* [Task description]: Give back the full set of entries exactly, keeping each line intact.

* [Data provided]:
Calculations on cubic Laves phase Co₂Ta with DFT (LDA) yield a mean density of states in a window of roughly ±0.4 eV centred on EF of 1.475 states/eV per atom, an electron spin polarization in an energy window around EF of -5.51 % and a maximum site-projected spin moment of 0.179 μ_B.

Calculations on the neutral H interstitial in Zr₂HfCN₂ (P3m1, no. 156) (24-atom supercell) with DFT-r2SCAN yield a mean density of states in a window of roughly ±0.4 eV centred on EF of 0.279 states/eV per atom.

With PBE+D3, we obtain for a neutral Te vacancy (next to 4 La and 1 Lu) in a sheet of LuLaTe6 (32-atom cell) (remark: doubtful) a mean density of states in a window of roughly ±0.4 eV centred on EF of 0.251 states/eV per atom.

With DFT-PBE, we obtain for Al₄CuMn (I422, no. 97) a mean density of states in a window of roughly ±0.4 eV centred on EF of 0.417 states/eV per atom, an electron spin polarization in an energy window around EF of 36.10 % and a maximum site-projected spin moment of 1.209 μ_B.

With DFT-r2SCAN, we obtain for Ga₈CoLu₂ (P4/mmm, no. 123) a mean density of states in a window of roughly ±0.4 eV centred on EF of 0.315 states/eV per atom.

Calculations on NbAl2Ga (I-4m2) with DFT-PBE yield a mean density of states in a window of roughly ±0.4 eV centred on EF of 0.170 states/eV per atom.

With DFT-r2SCAN, we obtain for substitutional C on the O site in Hf₆O (P3̄1c, no. 163) (x_C = 12.5%) a mean density of states in a window of roughly ±0.4 eV centred on EF of 0.517 states/eV per atom.

With DFT (LDA), we obtain for Si substituting for P in Mg2SnPCl3 (P4/mmm) (1 in 4) a mean density of states in a window of roughly ±0.4 eV centred on EF of 0.100 states/eV per atom.

With DFT-r2SCAN, we obtain for Ag₂BaAs₂ (I4/mmm, no. 139) a mean density of states in a window of roughly ±0.4 eV centred on EF of 0.292 states/eV per atom.

With DFT-PBEsol, we obtain for substitutional Ag on the Pd site (4-fold site) in Pd₂Si (P31m, no. 157) (on 1 of 18 sublattice sites) a mean density of states in a window of roughly ±0.4 eV centred on EF of 0.165 states/eV per atom.

With DFT-PBE, we obtain for a neutral Ge antisite on the Si site (site 2 of 4) in ordered PtGe₀.₃₇₅Si₀.₆₂₅ (Pm, no. 6) (32-atom supercell) a mean density of states in a window of roughly ±0.4 eV centred on EF of 0.279 states/eV per atom.

With DFT (LDA), we obtain for Cl substituting for S in shandite-type Ni3Sn2S2 (R-3m) (1 in 8) (remark: doubtful) a mean density of states in a window of roughly ±0.4 eV centred on EF of 0.455 states/eV per atom.

Calculations on RuPtO4 (Cmmm) with DFT-PBEsol yield a mean density of states in a window of roughly ±0.4 eV centred on EF of 0.546 states/eV per atom.

Calculations on a neutral Ge antisite on the Sb site in GeSb₂Te₄ (R3̄m, no. 166) (28-atom supercell) with DFT-r2SCAN (remark: doubtful: the average over energy may be far from the value at the Fermi level itself, and can even change the other way) yield a mean density of states in a window of roughly ±0.4 eV centred on EF of 0.388 states/eV per atom.

With DFT-PBEsol, we obtain for GaTiO₃ (R3c, no. 161) a mean density of states in a window of roughly ±0.4 eV centred on EF of 0.524 states/eV per atom, an electron spin polarization in an energy window around EF of 89.89 % and a maximum site-projected spin moment of 0.653 μ_B.

Calculations on substitutional Cl on the O site (4-fold site) in RuSrO₃ (Imma, no. 74) (x_Cl = 8.33%) with DFT-PBE yield a mean density of states in a window of roughly ±0.4 eV centred on EF of 0.560 states/eV per atom, an electron spin polarization in an energy window around EF of -22.77 %, a total spin magnetic moment of the cell of 5.66 μ_B and a maximum site-projected spin moment of 1.284 μ_B.

With DFT-PBE, we obtain for ScVSi2S2 (P4mm) a mean density of states in a window of roughly ±0.4 eV centred on EF of 0.433 states/eV per atom.

With DFT-PBEsol, we obtain for substitutional Cr on the W site (site 1 of 2) in WSiC₂ (P3m1, no. 156) (on 1 of 8 sublattice sites) a mean density of states in a window of roughly ±0.4 eV centred on EF of 0.346 states/eV per atom, an electron spin polarization in an energy window around EF of 3.42 %, a total spin magnetic moment of the cell of 1.256 μ_B and a maximum site-projected spin moment of 0.957 μ_B.

Calculations on ReMoW₂S₈ (Pmm2, no. 25) with rev-vdW-DF2 yield a mean density of states in a window of roughly ±0.4 eV centred on EF of 0.231 states/eV per atom.

Calculations on WTiC (P3m1, no. 156) with DFT-r2SCAN yield a mean density of states in a window of roughly ±0.4 eV centred on EF of 0.336 states/eV per atom.

With LAK, we obtain for the neutral C interstitial in ZnPd₂La (P6₃/mmc, no. 194) (32-atom supercell) a mean density of states in a window of roughly ±0.4 eV centred on EF of 0.405 states/eV per atom.

Calculations on a neutral Ag vacancy in Ag₂Na (Fd3̄m, no. 227) (24-atom supercell) with DFT-r2SCAN yield a mean density of states in a window of roughly ±0.4 eV centred on EF of 0.270 states/eV per atom.

Calculations on GeC (C2, no. 5) with DFT-r2SCAN yield a mean density of states in a window of roughly ±0.4 eV centred on EF of 0.278 states/eV per atom.

With TPSS, we obtain for MoSiC₂ (P4̄m2, no. 115) a mean density of states in a window of roughly ±0.4 eV centred on EF of 0.651 states/eV per atom.

Calculations on GaPtCa (Pnma, no. 62) with DFT-r2SCAN yield a mean density of states in a window of roughly ±0.4 eV centred on EF of 0.512 states/eV per atom.

With DFT-PBEsol, we obtain for ordered PtPdGe₀.₅Si₁.₅ (Pm, no. 6) a mean density of states in a window of roughly ±0.4 eV centred on EF of 0.266 states/eV per atom.

Calculations on Ni (Im3̄m, no. 229) with DFT (LDA) (remark: doubtful) yield a mean density of states in a window of roughly ±0.4 eV centred on EF of 1.768 states/eV per atom and an electron spin polarization in an energy window around EF of -30.47 %.

Calculations on the neutral O interstitial in WC-type NbN (36-atom supercell) with DFT-r2SCAN yield a mean density of states in a window of roughly ±0.4 eV centred on EF of 0.079 states/eV per atom.

Calculations on PbZr₃Hf₂ (P6̄m2, no. 187) with DFT-PBEsol yield a mean density of states in a window of roughly ±0.4 eV centred on EF of 0.894 states/eV per atom.

With DFT-PBEsol, we obtain for Rh₃Pt₅ (I4/mmm, no. 139) a mean density of states in a window of roughly ±0.4 eV centred on EF of 1.572 states/eV per atom.

With SCAN, we obtain for a neutral C interstitial in ZrHfCN (R3m, no. 160) (28-atom supercell) a mean density of states in a window of roughly ±0.4 eV centred on EF of 0.224 states/eV per atom.

Calculations on MoW₆Ta (P2/m, no. 10) with DFT-PBEsol yield a mean density of states in a window of roughly ±0.4 eV centred on EF of 0.436 states/eV per atom.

* [Response for this exercise]:
Calculations on cubic Laves phase Co₂Ta with DFT (LDA) yield a mean density of states in a window of roughly ±0.4 eV centred on EF of 1.475 states/eV per atom, an electron spin polarization in an energy window around EF of -5.51 % and a maximum site-projected spin moment of 0.179 μ_B.

Calculations on the neutral H interstitial in Zr₂HfCN₂ (P3m1, no. 156) (24-atom supercell) with DFT-r2SCAN yield a mean density of states in a window of roughly ±0.4 eV centred on EF of 0.279 states/eV per atom.

With PBE+D3, we obtain for a neutral Te vacancy (next to 4 La and 1 Lu) in a sheet of LuLaTe6 (32-atom cell) (remark: doubtful) a mean density of states in a window of roughly ±0.4 eV centred on EF of 0.251 states/eV per atom.

With DFT-PBE, we obtain for Al₄CuMn (I422, no. 97) a mean density of states in a window of roughly ±0.4 eV centred on EF of 0.417 states/eV per atom, an electron spin polarization in an energy window around EF of 36.10 % and a maximum site-projected spin moment of 1.209 μ_B.

With DFT-r2SCAN, we obtain for Ga₈CoLu₂ (P4/mmm, no. 123) a mean density of states in a window of roughly ±0.4 eV centred on EF of 0.315 states/eV per atom.

Calculations on NbAl2Ga (I-4m2) with DFT-PBE yield a mean density of states in a window of roughly ±0.4 eV centred on EF of 0.170 states/eV per atom.

With DFT-r2SCAN, we obtain for substitutional C on the O site in Hf₆O (P3̄1c, no. 163) (x_C = 12.5%) a mean density of states in a window of roughly ±0.4 eV centred on EF of 0.517 states/eV per atom.

With DFT (LDA), we obtain for Si substituting for P in Mg2SnPCl3 (P4/mmm) (1 in 4) a mean density of states in a window of roughly ±0.4 eV centred on EF of 0.100 states/eV per atom.

With DFT-r2SCAN, we obtain for Ag₂BaAs₂ (I4/mmm, no. 139) a mean density of states in a window of roughly ±0.4 eV centred on EF of 0.292 states/eV per atom.

With DFT-PBEsol, we obtain for substitutional Ag on the Pd site (4-fold site) in Pd₂Si (P31m, no. 157) (on 1 of 18 sublattice sites) a mean density of states in a window of roughly ±0.4 eV centred on EF of 0.165 states/eV per atom.

With DFT-PBE, we obtain for a neutral Ge antisite on the Si site (site 2 of 4) in ordered PtGe₀.₃₇₅Si₀.₆₂₅ (Pm, no. 6) (32-atom supercell) a mean density of states in a window of roughly ±0.4 eV centred on EF of 0.279 states/eV per atom.

With DFT (LDA), we obtain for Cl substituting for S in shandite-type Ni3Sn2S2 (R-3m) (1 in 8) (remark: doubtful) a mean density of states in a window of roughly ±0.4 eV centred on EF of 0.455 states/eV per atom.

Calculations on RuPtO4 (Cmmm) with DFT-PBEsol yield a mean density of states in a window of roughly ±0.4 eV centred on EF of 0.546 states/eV per atom.

Calculations on a neutral Ge antisite on the Sb site in GeSb₂Te₄ (R3̄m, no. 166) (28-atom supercell) with DFT-r2SCAN (remark: doubtful: the average over energy may be far from the value at the Fermi level itself, and can even change the other way) yield a mean density of states in a window of roughly ±0.4 eV centred on EF of 0.388 states/eV per atom.

With DFT-PBEsol, we obtain for GaTiO₃ (R3c, no. 161) a mean density of states in a window of roughly ±0.4 eV centred on EF of 0.524 states/eV per atom, an electron spin polarization in an energy window around EF of 89.89 % and a maximum site-projected spin moment of 0.653 μ_B.

Calculations on substitutional Cl on the O site (4-fold site) in RuSrO₃ (Imma, no. 74) (x_Cl = 8.33%) with DFT-PBE yield a mean density of states in a window of roughly ±0.4 eV centred on EF of 0.560 states/eV per atom, an electron spin polarization in an energy window around EF of -22.77 %, a total spin magnetic moment of the cell of 5.66 μ_B and a maximum site-projected spin moment of 1.284 μ_B.

With DFT-PBE, we obtain for ScVSi2S2 (P4mm) a mean density of states in a window of roughly ±0.4 eV centred on EF of 0.433 states/eV per atom.

With DFT-PBEsol, we obtain for substitutional Cr on the W site (site 1 of 2) in WSiC₂ (P3m1, no. 156) (on 1 of 8 sublattice sites) a mean density of states in a window of roughly ±0.4 eV centred on EF of 0.346 states/eV per atom, an electron spin polarization in an energy window around EF of 3.42 %, a total spin magnetic moment of the cell of 1.256 μ_B and a maximum site-projected spin moment of 0.957 μ_B.

Calculations on ReMoW₂S₈ (Pmm2, no. 25) with rev-vdW-DF2 yield a mean density of states in a window of roughly ±0.4 eV centred on EF of 0.231 states/eV per atom.

Calculations on WTiC (P3m1, no. 156) with DFT-r2SCAN yield a mean density of states in a window of roughly ±0.4 eV centred on EF of 0.336 states/eV per atom.

With LAK, we obtain for the neutral C interstitial in ZnPd₂La (P6₃/mmc, no. 194) (32-atom supercell) a mean density of states in a window of roughly ±0.4 eV centred on EF of 0.405 states/eV per atom.

Calculations on a neutral Ag vacancy in Ag₂Na (Fd3̄m, no. 227) (24-atom supercell) with DFT-r2SCAN yield a mean density of states in a window of roughly ±0.4 eV centred on EF of 0.270 states/eV per atom.

Calculations on GeC (C2, no. 5) with DFT-r2SCAN yield a mean density of states in a window of roughly ±0.4 eV centred on EF of 0.278 states/eV per atom.

With TPSS, we obtain for MoSiC₂ (P4̄m2, no. 115) a mean density of states in a window of roughly ±0.4 eV centred on EF of 0.651 states/eV per atom.

Calculations on GaPtCa (Pnma, no. 62) with DFT-r2SCAN yield a mean density of states in a window of roughly ±0.4 eV centred on EF of 0.512 states/eV per atom.

With DFT-PBEsol, we obtain for ordered PtPdGe₀.₅Si₁.₅ (Pm, no. 6) a mean density of states in a window of roughly ±0.4 eV centred on EF of 0.266 states/eV per atom.

Calculations on Ni (Im3̄m, no. 229) with DFT (LDA) (remark: doubtful) yield a mean density of states in a window of roughly ±0.4 eV centred on EF of 1.768 states/eV per atom and an electron spin polarization in an energy window around EF of -30.47 %.

Calculations on the neutral O interstitial in WC-type NbN (36-atom supercell) with DFT-r2SCAN yield a mean density of states in a window of roughly ±0.4 eV centred on EF of 0.079 states/eV per atom.

Calculations on PbZr₃Hf₂ (P6̄m2, no. 187) with DFT-PBEsol yield a mean density of states in a window of roughly ±0.4 eV centred on EF of 0.894 states/eV per atom.

With DFT-PBEsol, we obtain for Rh₃Pt₅ (I4/mmm, no. 139) a mean density of states in a window of roughly ±0.4 eV centred on EF of 1.572 states/eV per atom.

With SCAN, we obtain for a neutral C interstitial in ZrHfCN (R3m, no. 160) (28-atom supercell) a mean density of states in a window of roughly ±0.4 eV centred on EF of 0.224 states/eV per atom.

Calculations on MoW₆Ta (P2/m, no. 10) with DFT-PBEsol yield a mean density of states in a window of roughly ±0.4 eV centred on EF of 0.436 states/eV per atom.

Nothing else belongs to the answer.